→ What needs to be done
Skip all lines in the entries below that come before the one containing "level -0.74 eV". Repeat that line and the rest exactly.

→ Data section

Compound	Symmetry	Case	Method	Result
InNiGa2	P-3m1	(110) surface	ML-RPBE	DFT (RPBE) adsorption energy for S* -0.71 eV
TbPtP (11-22) surface	P-6m2, No. 187	-	ML-RPBE	DFT (RPBE) adsorption energy for H* -0.55 eV
Hf4BMg2 (0 2 1) surface	Cmcm, No. 63	-	ML-r2SCAN meta-GGA	DFT-r2SCAN CO adsorption energy -3.39 eV
MoAu5Bi6Ge6 (10-11) surface	P-3, No. 147	-	an ML model of the study of adsorption in HSE06 (starting from r2SCAN's structures)	ΔE_ads(COOH) at the HSE06 level -0.74 eV
RbHf2Zr2N5 (1 1 1) surface	P-42m, No. 111	-	ML-RPBE	DFT (RPBE) adsorption energy for O* -1.49 eV
LaCuPO (0 0 1) surface	P4/nmm, No. 129	-	an ML model of the study of adsorption in HSE06+D4 (starting from r2SCAN's structures)	energy of adsorption of H2O from the D4-corrected HSE06 hybrid functional -0.88 eV
MoRu6Ga5	Cmmm	(010) surface	ML-RPBE	DFT (RPBE) adsorption energy for S* -1.27 eV
In5Pd3Au2	P63/mmc	(11-20) surface	ML-RPBE	DFT (RPBE) adsorption energy for C* 4.22 eV
PbTi2O6 (3 0 1) surface	C2/m, No. 12	-	an ML model of the study of adsorption in HSE06 (starting from r2SCAN's structures)	ΔE_ads(OH) at the HSE06 level 1.31 eV
Hf5Al3SiGe	P31m	(2-1-11) surface	ML-r2SCAN meta-GGA	F adsorption energy (r2SCAN) -2.61 eV
Co2Pd9 (1 1 1) surface	P21/c, No. 14	-	ML-RPBE	DFT (RPBE) adsorption energy for H* -0.36 eV
tricobalt tetrasulfide (1 1 0) surface	Fd-3m, No. 227	-	ML-RPBE	DFT (RPBE) adsorption energy for C* 3.43 eV
SiAg3Ga4 (0001) surface	P63mc, No. 186	-	an ML model of the study of adsorption in HSE06 (starting from r2SCAN's structures)	ΔE_ads(NH3) at the HSE06 level -0.57 eV
chalcopyrite BeSnP2 (1 1 0) surface	-	-	ML-RPBE	DFT (RPBE) adsorption energy for O* -0.03 eV
CaMgInSiSb (11-20) surface	P3m1, No. 156	-	ML-r2SCAN meta-GGA	O adsorption energy (r2SCAN) -1.30 eV
RhPdAs	Pnma	(210) surface	ML-RPBE	CO adsorption energy (RPBE) -1.56 eV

→ Solution for this problem
MoAu5Bi6Ge6 (10-11) surface	P-3, No. 147	-	an ML model of the study of adsorption in HSE06 (starting from r2SCAN's structures)	ΔE_ads(COOH) at the HSE06 level -0.74 eV
RbHf2Zr2N5 (1 1 1) surface	P-42m, No. 111	-	ML-RPBE	DFT (RPBE) adsorption energy for O* -1.49 eV
LaCuPO (0 0 1) surface	P4/nmm, No. 129	-	an ML model of the study of adsorption in HSE06+D4 (starting from r2SCAN's structures)	energy of adsorption of H2O from the D4-corrected HSE06 hybrid functional -0.88 eV
MoRu6Ga5	Cmmm	(010) surface	ML-RPBE	DFT (RPBE) adsorption energy for S* -1.27 eV
In5Pd3Au2	P63/mmc	(11-20) surface	ML-RPBE	DFT (RPBE) adsorption energy for C* 4.22 eV
PbTi2O6 (3 0 1) surface	C2/m, No. 12	-	an ML model of the study of adsorption in HSE06 (starting from r2SCAN's structures)	ΔE_ads(OH) at the HSE06 level 1.31 eV
Hf5Al3SiGe	P31m	(2-1-11) surface	ML-r2SCAN meta-GGA	F adsorption energy (r2SCAN) -2.61 eV
Co2Pd9 (1 1 1) surface	P21/c, No. 14	-	ML-RPBE	DFT (RPBE) adsorption energy for H* -0.36 eV
tricobalt tetrasulfide (1 1 0) surface	Fd-3m, No. 227	-	ML-RPBE	DFT (RPBE) adsorption energy for C* 3.43 eV
SiAg3Ga4 (0001) surface	P63mc, No. 186	-	an ML model of the study of adsorption in HSE06 (starting from r2SCAN's structures)	ΔE_ads(NH3) at the HSE06 level -0.57 eV
chalcopyrite BeSnP2 (1 1 0) surface	-	-	ML-RPBE	DFT (RPBE) adsorption energy for O* -0.03 eV
CaMgInSiSb (11-20) surface	P3m1, No. 156	-	ML-r2SCAN meta-GGA	O adsorption energy (r2SCAN) -1.30 eV
RhPdAs	Pnma	(210) surface	ML-RPBE	CO adsorption energy (RPBE) -1.56 eV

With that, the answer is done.